*Prompt*
Where a line of the material includes the string "ordered", copy that line.

******

PBEsol + non-self-consistent spin-orbit coupling on rescaled r2SCAN geometries run on Os (space group P63/mmc), free-standing 0.71 nm thick (10-10) film, 6 atomic layers, both faces Os-terminated and cut 0.79 Å above the next layer, 300 K, current along [0001] (remark: not checked against measurements; functionals differ widely on its moments) finished: ballistic electrical conductance per unit transverse length = 10.8 G₀/nm, area-normalized ballistic conductance = 1.18 ×10¹⁵ S/m², ballistic conductance per unit area relative to bulk = 0.850, CRTA conductivity divided by the bulk value at identical τ = 0.367
RPBE on rescaled r2SCAN geometries run on Ta (space group Im-3m), free-standing 0.23 nm thick (110) film, 1 atomic layer, 300 K, current along [1-1-1] (remark: not checked against measurements) finished: ballistic electrical conductance per unit transverse length = 7.04 G₀/nm, area-normalized ballistic conductance = 2.31 ×10¹⁵ S/m², ballistic conductance per unit area relative to bulk = 1.37, CRTA conductivity divided by the bulk value at identical τ = 1.42
PBEsol run on CoAl (space group Pm-3m), free-standing 0.41 nm thick (111) film, 5 atomic layers, both faces Al-terminated, 300 K, current along [10-1] (remark: not checked against measurements) finished: ballistic electrical conductance per unit transverse length = 5.24 G₀/nm, area-normalized ballistic conductance = 0.996 ×10¹⁵ S/m², ballistic conductance per unit area relative to bulk = 2.28, CRTA conductivity divided by the bulk value at identical τ = 1.28
r2SCAN run on ZrN (zirconium nitride) (space group Fm-3m, cubic), freestanding 1.72 nm thick membrane with (111) surface orientation, made, conduction along [10-1] at 300 K, 13 layers of atoms, each face ending in zirconium (remark: not checked against measurements; magnetic here, unlike the bulk, perhaps spuriously; functionals differ widely on its moments) finished: ballistic electrical conductance per unit transverse length = 13.9 G₀/nm, area-normalized ballistic conductance = 0.625 ×10¹⁵ S/m², ballistic conductance per unit area relative to bulk = 0.554, CRTA conductivity divided by the bulk value at identical τ = 0.272, relative contribution of the majority spin channel to the total ballistic conductance = 44 %
RPBE on rescaled r2SCAN geometries run on CuAl2 (copper dialuminide) (space group I4/mcm, tetragonal), freestanding 0.37 nm thick membrane with (101) surface orientation, made, atomic layers: 6, termination: Al on Cu (both faces), unrelaxed first interlayer spacing: 0.34 Å, temperature: 300 K, current direction: [1-1-1] (remark: not checked against measurements) finished: width-normalized ballistic conductance at ΔEF = -0.2 eV = 4.99 G₀/nm, width-normalized ballistic conductance at ΔEF = -0.1 eV = 4.36 G₀/nm, width-normalized ballistic conductance at ΔEF = +0.1 eV = 3.91 G₀/nm, width-normalized ballistic conductance at ΔEF = +0.2 eV = 3.46 G₀/nm
PBEsol + non-self-consistent spin-orbit coupling on rescaled r2SCAN geometries run on Mo (molybdenum) (space group Im-3m, cubic), freestanding 1.42 nm thick membrane with (100) surface orientation, made, 9-atomic-layer film with current flowing along [011] at 300 K (remark: not checked against measurements) finished: ballistic electrical conductance per unit transverse length = 16.8 G₀/nm, area-normalized ballistic conductance = 0.925 ×10¹⁵ S/m², ballistic conductance per unit area relative to bulk = 0.757, CRTA conductivity divided by the bulk value at identical τ = 0.389
RPBE on rescaled PBEsol geometries run on Pt (platinum) (space group Fm-3m, cubic), freestanding 0.9 nm thick membrane with (111) surface orientation, made, 4-atomic-layer film with current flowing along [10-1] at 300 K (remark: not checked against measurements) finished: ballistic electrical conductance per unit transverse length = 21.5 G₀/nm, area-normalized ballistic conductance = 1.81 ×10¹⁵ S/m², ballistic conductance per unit area relative to bulk = 0.900, CRTA conductivity divided by the bulk value at identical τ = 0.790
RPBE on rescaled r2SCAN geometries run on NbP (niobium phosphide) (space group I41md, tetragonal), freestanding 0.66 nm thick membrane with (112) surface orientation, made, asymmetric slab of 6 atomic layers, Nb-terminated top surface, T = 300 K, transport along [11-1] (remark: not checked against measurements; functionals differ widely on its moments) finished: width-normalized ballistic conductance at ΔEF = -0.2 eV = 2.01 G₀/nm, width-normalized ballistic conductance at ΔEF = -0.1 eV = 3.00 G₀/nm, width-normalized ballistic conductance at ΔEF = +0.1 eV = 3.37 G₀/nm, width-normalized ballistic conductance at ΔEF = +0.2 eV = 2.48 G₀/nm
r2SCAN run on NbSi2 (niobium disilicide) (space group P6222, hexagonal), freestanding 0.88 nm thick membrane with (0001) surface orientation, made, 4-atomic-layer film with current flowing along [11-20] at 300 K (remark: not checked against measurements) finished: width-normalized ballistic conductance at ΔEF = -0.2 eV = 6.09 G₀/nm, width-normalized ballistic conductance at ΔEF = -0.1 eV = 7.12 G₀/nm, width-normalized ballistic conductance at ΔEF = +0.1 eV = 6.80 G₀/nm, width-normalized ballistic conductance at ΔEF = +0.2 eV = 5.73 G₀/nm
RPBE on rescaled r2SCAN geometries run on MoP (molybdenum phosphide) (space group P-6m2, hexagonal), freestanding 0.8 nm thick membrane with (0001) surface orientation, made, 5 atomic planes, Mo termination on each side, ordered Cl adsorption on the top surface at 5.5 atoms nm⁻², [1-100] transport at 300 K (remark: not checked against measurements; the adsorbed atoms are so close that they probably repel and overlap) finished: ballistic electrical conductance per unit transverse length = 7.40 G₀/nm, area-normalized ballistic conductance = 0.717 ×10¹⁵ S/m², ballistic conductance per unit area relative to bulk = 1.20, CRTA conductivity divided by the bulk value at identical τ = 0.510
r2SCAN run on TiN (space group Fm-3m), free-standing 0.64 nm thick (100) film, 3 atomic layers, with 5.6 F atoms/nm² adsorbed in an ordered layer on the top face, 300 K, current along [011] (remark: not checked against measurements) finished: width-normalized ballistic conductance at ΔEF = -0.2 eV = 7.46 G₀/nm, width-normalized ballistic conductance at ΔEF = -0.1 eV = 7.34 G₀/nm, width-normalized ballistic conductance at ΔEF = +0.1 eV = 7.62 G₀/nm, width-normalized ballistic conductance at ΔEF = +0.2 eV = 8.90 G₀/nm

******

*Task answer*
RPBE on rescaled r2SCAN geometries run on MoP (molybdenum phosphide) (space group P-6m2, hexagonal), freestanding 0.8 nm thick membrane with (0001) surface orientation, made, 5 atomic planes, Mo termination on each side, ordered Cl adsorption on the top surface at 5.5 atoms nm⁻², [1-100] transport at 300 K (remark: not checked against measurements; the adsorbed atoms are so close that they probably repel and overlap) finished: ballistic electrical conductance per unit transverse length = 7.40 G₀/nm, area-normalized ballistic conductance = 0.717 ×10¹⁵ S/m², ballistic conductance per unit area relative to bulk = 1.20, CRTA conductivity divided by the bulk value at identical τ = 0.510
r2SCAN run on TiN (space group Fm-3m), free-standing 0.64 nm thick (100) film, 3 atomic layers, with 5.6 F atoms/nm² adsorbed in an ordered layer on the top face, 300 K, current along [011] (remark: not checked against measurements) finished: width-normalized ballistic conductance at ΔEF = -0.2 eV = 7.46 G₀/nm, width-normalized ballistic conductance at ΔEF = -0.1 eV = 7.34 G₀/nm, width-normalized ballistic conductance at ΔEF = +0.1 eV = 7.62 G₀/nm, width-normalized ballistic conductance at ΔEF = +0.2 eV = 8.90 G₀/nm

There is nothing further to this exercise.